(WHAT IS REQUIRED)
Reproduce word for word the lines between those holding "5. the gas-phase" and "6. t-HfO2:Gd (P42/nmc)", inclusive, and nothing else from the data below.

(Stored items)
^^^^

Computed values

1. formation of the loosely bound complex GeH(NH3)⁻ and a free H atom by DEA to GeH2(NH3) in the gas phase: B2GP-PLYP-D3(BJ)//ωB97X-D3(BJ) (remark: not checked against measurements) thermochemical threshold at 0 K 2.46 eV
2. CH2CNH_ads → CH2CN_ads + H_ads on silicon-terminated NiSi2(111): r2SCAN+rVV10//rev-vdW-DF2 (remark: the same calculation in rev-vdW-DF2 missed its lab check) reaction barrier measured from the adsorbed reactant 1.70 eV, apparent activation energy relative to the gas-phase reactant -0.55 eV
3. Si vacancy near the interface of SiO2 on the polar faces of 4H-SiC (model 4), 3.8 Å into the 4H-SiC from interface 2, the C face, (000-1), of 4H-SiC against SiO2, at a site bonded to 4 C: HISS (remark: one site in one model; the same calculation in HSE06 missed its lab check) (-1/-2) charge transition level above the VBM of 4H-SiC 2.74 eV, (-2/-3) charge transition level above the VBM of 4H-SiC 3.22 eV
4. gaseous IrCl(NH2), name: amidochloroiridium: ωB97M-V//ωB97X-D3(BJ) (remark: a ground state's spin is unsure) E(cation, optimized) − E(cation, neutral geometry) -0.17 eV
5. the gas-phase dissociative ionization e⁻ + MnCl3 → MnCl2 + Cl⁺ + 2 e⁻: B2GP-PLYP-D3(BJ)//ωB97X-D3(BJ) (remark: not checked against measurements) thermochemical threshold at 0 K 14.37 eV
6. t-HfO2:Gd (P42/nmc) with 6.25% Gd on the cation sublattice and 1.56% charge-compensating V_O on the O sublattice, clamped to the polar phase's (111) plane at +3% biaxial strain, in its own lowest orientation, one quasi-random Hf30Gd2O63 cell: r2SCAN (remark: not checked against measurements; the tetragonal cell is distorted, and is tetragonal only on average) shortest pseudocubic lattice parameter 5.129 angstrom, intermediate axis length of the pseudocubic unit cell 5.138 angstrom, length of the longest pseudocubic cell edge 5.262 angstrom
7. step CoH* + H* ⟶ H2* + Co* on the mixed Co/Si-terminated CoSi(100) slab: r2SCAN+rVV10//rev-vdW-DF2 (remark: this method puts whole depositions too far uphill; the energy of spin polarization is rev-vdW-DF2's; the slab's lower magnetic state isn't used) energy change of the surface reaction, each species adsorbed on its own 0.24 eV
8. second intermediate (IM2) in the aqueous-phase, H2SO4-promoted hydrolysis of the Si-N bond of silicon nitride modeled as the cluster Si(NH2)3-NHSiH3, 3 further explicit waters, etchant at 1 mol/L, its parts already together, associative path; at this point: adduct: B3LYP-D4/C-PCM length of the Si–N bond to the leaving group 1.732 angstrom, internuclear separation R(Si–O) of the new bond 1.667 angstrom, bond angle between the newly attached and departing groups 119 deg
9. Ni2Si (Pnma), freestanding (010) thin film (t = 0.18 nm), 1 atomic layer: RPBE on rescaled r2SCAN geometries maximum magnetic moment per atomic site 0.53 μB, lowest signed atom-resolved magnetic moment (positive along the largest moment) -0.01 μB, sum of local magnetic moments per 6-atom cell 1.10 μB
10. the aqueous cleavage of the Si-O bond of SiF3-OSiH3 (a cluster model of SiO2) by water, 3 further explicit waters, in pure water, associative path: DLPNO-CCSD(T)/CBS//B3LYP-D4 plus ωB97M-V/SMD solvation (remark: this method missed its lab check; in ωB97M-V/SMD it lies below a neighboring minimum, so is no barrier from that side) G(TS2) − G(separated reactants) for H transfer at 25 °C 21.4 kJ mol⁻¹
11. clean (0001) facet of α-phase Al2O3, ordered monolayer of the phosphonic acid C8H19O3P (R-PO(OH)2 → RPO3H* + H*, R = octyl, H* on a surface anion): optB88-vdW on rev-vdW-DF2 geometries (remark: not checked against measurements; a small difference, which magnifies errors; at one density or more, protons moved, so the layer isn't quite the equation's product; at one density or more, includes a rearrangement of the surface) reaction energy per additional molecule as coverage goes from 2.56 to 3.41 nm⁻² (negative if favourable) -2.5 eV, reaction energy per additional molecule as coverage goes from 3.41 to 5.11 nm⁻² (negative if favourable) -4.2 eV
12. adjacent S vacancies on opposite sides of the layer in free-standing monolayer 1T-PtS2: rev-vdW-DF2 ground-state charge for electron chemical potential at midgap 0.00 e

^^^^

(EXERCISE RESULT)
5. the gas-phase dissociative ionization e⁻ + MnCl3 → MnCl2 + Cl⁺ + 2 e⁻: B2GP-PLYP-D3(BJ)//ωB97X-D3(BJ) (remark: not checked against measurements) thermochemical threshold at 0 K 14.37 eV
6. t-HfO2:Gd (P42/nmc) with 6.25% Gd on the cation sublattice and 1.56% charge-compensating V_O on the O sublattice, clamped to the polar phase's (111) plane at +3% biaxial strain, in its own lowest orientation, one quasi-random Hf30Gd2O63 cell: r2SCAN (remark: not checked against measurements; the tetragonal cell is distorted, and is tetragonal only on average) shortest pseudocubic lattice parameter 5.129 angstrom, intermediate axis length of the pseudocubic unit cell 5.138 angstrom, length of the longest pseudocubic cell edge 5.262 angstrom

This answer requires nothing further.